== What to do ==
Your output is to consist only of the line containing "[ML-r2SCAN] As1 Cu10" and the lines after it, through the end of the data, reproduced exactly.
◆ ◆ ◆ ◆
Values estimated by a neural network for real and hypothetical materials (not simulated directly).

[ML-HSE06 + spin-orbit coupling] gallium antimonide/ZnS₁₋ₓSeₓ (x = 0.5) interface, strained to CdSe (001) (remark: this method failed a lab check): ΔEc (second layer relative to the first layer) = -0.33 eV
[ML-r2SCAN+rVV10] CoAl(110) on Ta-ended TaB2(0001) (aluminium diboride structure) (remark: this method failed a lab check): separation work = 5.03 J/m^2
[ML-r2SCAN] YNbO₄ (yttrium orthoniobate) (P2₁), (010) surface: ionization potential (IP) = 7.59 eV
[ML-PBEsol] Al1 Bi1 Ta6 (Pm3̄): G = 40.1 GPa
[ML-r2SCAN] Fe7 N2 Pd1(100) (P4/mmm): work function Φ = 4.16 eV
[ML-r2SCAN] Au1 La1 Pt1 Sn1 (P6₃mc): ΔEf = -0.91 eV atom⁻¹
[ML-r2SCAN] Br3 Cl2 K9 O15 Rb6 (P1̄): compression modulus = 24.8 GPa
[ML-r2SCAN] K1 Np1 O3(100) (Pnma): surface energy γ = 0.66 J/m^2
[ML-r2SCAN+rVV10 with HSE06 band edges] molybdenum(111)–1L-SnS interface (remark: this method failed a lab check): barrier height ΦBn = 0.75 eV
[ML-r2SCAN] Ge1 O3 Zn2 (P2₁/c): effective mass of electrons = 0.89 m_0
[ML-r2SCAN] Al1 Hf1 Ir1 Mn1 (I4̄m2): ΔEf = -0.70 eV atom⁻¹
[ML-r2SCAN+rVV10 with HSE06 band edges] Na2 S4 Ti1 Zn1 (I4̄), Ti vacancy (VTi), at the chemical potential limit most favorable to the defect (remark: further charges may be stable): midgap formation energy = 2.22 eV
[ML-r2SCAN+rVV10] Pt₃Sn(111)–1L-h-BN interface: ideal work of separation (unrelaxed) = 0.42 J/m^2
[an ML model of a learned potential] amorphous Ge33Si8Te59: volumetric mass density = 5.09 g/cm^3
[ML-r2SCAN] As1 Cu10 P14 (I4̄): plasma frequency = 2.40 eV
[ML-HSE06] AlCrS3 (Pnma): estimated band gap = 2.81 eV
[ML-r2SCAN+rVV10 with HSE06 band edges] Fm-3m Cu(100) on P-3m1 MgAl2C2(10-11), fit 3 (remark: this method failed a lab check): barrier height ΦBn = 1.58 eV
[ML-r2SCAN] α-elemental chromium, In at infinite dilution: solution energy E_sol (elemental solute reference) = 1.23 eV
[ML-r2SCAN+rVV10] As-Te-In glass (24 at.% Te and 20 at.% In, balance As) (remark: a learned potential made the glass): tensile modulus = 31.1 GPa
[ML-r2SCAN] ω-hafnium metal, Sc at infinite dilution: solution energy E_sol (elemental solute reference) = 0.03 eV
[ML-r2SCAN+rVV10] film of vanadium nitride (100) [Fm3̄m] on Ba₃As₂O₈(0001) [R3̄m] (remark: this method failed a lab check): ideal work of separation (W_sep) = 0.45 J/m^2
[ML-r2SCAN] Ag1 Cs7 Ge21 Pt30 (Cmcm): compression modulus = 58 GPa
[ML-r2SCAN with HSE06 band edges] B1 Cu1 Se2 (Pna2₁), B vacancy (VB), at the chemical potential limit most favorable to the defect (remark: further charges may be stable): midgap formation energy = -0.36 eV
[ML-r2SCAN+rVV10] Se-Ge-Ga-Te glass (23 at.% Ge, 18 at.% Ga and 17 at.% Te, balance Se) (remark: a learned potential made the glass): volumetric mass density = 4.87 g/cm^3
[ML-r2SCAN] Zr₃In/boron phosphide (001) Schottky contact: γ_int = 0.28 J/m^2
[ML-r2SCAN] Ag1 Pt1 Rh1(100) (Pnma): surface energy γ = 1.48 J/m^2
[ML-r2SCAN] Ga2 Ir1 La1 Rh1(102) (P4/nmm): work function Φ = 3.80 eV
[ML-r2SCAN] Ba2 Nb10 O32 Ta5 (P1): compression modulus = 148 GPa
[ML-r2SCAN+U] Ag1 Cu1 F6 Mg1 (P2₁/c): ΔEf = -2.30 eV atom⁻¹
[ML-HSE06 on a learned potential's paths] Ag1 Ba1 Tb1 Te3 (Cmcm), interstitial Ag (Agᵢ) diffusion, ion charge: 1, path: the easiest: migration barrier = 0.74 eV
[ML-r2SCAN] Ba1 F4 Ra1 (I4₁/amd), T/K = 300: monoisotopic lattice thermal conductivity = 4.2 W/m-K
[ML-r2SCAN] Au3 Ca7(121) (Pbca): surface energy γ = 0.61 J/m^2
◆ ◆ ◆ ◆
== Your solution ==
[ML-r2SCAN] As1 Cu10 P14 (I4̄): plasma frequency = 2.40 eV
[ML-HSE06] AlCrS3 (Pnma): estimated band gap = 2.81 eV
[ML-r2SCAN+rVV10 with HSE06 band edges] Fm-3m Cu(100) on P-3m1 MgAl2C2(10-11), fit 3 (remark: this method failed a lab check): barrier height ΦBn = 1.58 eV
[ML-r2SCAN] α-elemental chromium, In at infinite dilution: solution energy E_sol (elemental solute reference) = 1.23 eV
[ML-r2SCAN+rVV10] As-Te-In glass (24 at.% Te and 20 at.% In, balance As) (remark: a learned potential made the glass): tensile modulus = 31.1 GPa
[ML-r2SCAN] ω-hafnium metal, Sc at infinite dilution: solution energy E_sol (elemental solute reference) = 0.03 eV
[ML-r2SCAN+rVV10] film of vanadium nitride (100) [Fm3̄m] on Ba₃As₂O₈(0001) [R3̄m] (remark: this method failed a lab check): ideal work of separation (W_sep) = 0.45 J/m^2
[ML-r2SCAN] Ag1 Cs7 Ge21 Pt30 (Cmcm): compression modulus = 58 GPa
[ML-r2SCAN with HSE06 band edges] B1 Cu1 Se2 (Pna2₁), B vacancy (VB), at the chemical potential limit most favorable to the defect (remark: further charges may be stable): midgap formation energy = -0.36 eV
[ML-r2SCAN+rVV10] Se-Ge-Ga-Te glass (23 at.% Ge, 18 at.% Ga and 17 at.% Te, balance Se) (remark: a learned potential made the glass): volumetric mass density = 4.87 g/cm^3
[ML-r2SCAN] Zr₃In/boron phosphide (001) Schottky contact: γ_int = 0.28 J/m^2
[ML-r2SCAN] Ag1 Pt1 Rh1(100) (Pnma): surface energy γ = 1.48 J/m^2
[ML-r2SCAN] Ga2 Ir1 La1 Rh1(102) (P4/nmm): work function Φ = 3.80 eV
[ML-r2SCAN] Ba2 Nb10 O32 Ta5 (P1): compression modulus = 148 GPa
[ML-r2SCAN+U] Ag1 Cu1 F6 Mg1 (P2₁/c): ΔEf = -2.30 eV atom⁻¹
[ML-HSE06 on a learned potential's paths] Ag1 Ba1 Tb1 Te3 (Cmcm), interstitial Ag (Agᵢ) diffusion, ion charge: 1, path: the easiest: migration barrier = 0.74 eV
[ML-r2SCAN] Ba1 F4 Ra1 (I4₁/amd), T/K = 300: monoisotopic lattice thermal conductivity = 4.2 W/m-K
[ML-r2SCAN] Au3 Ca7(121) (Pbca): surface energy γ = 0.61 J/m^2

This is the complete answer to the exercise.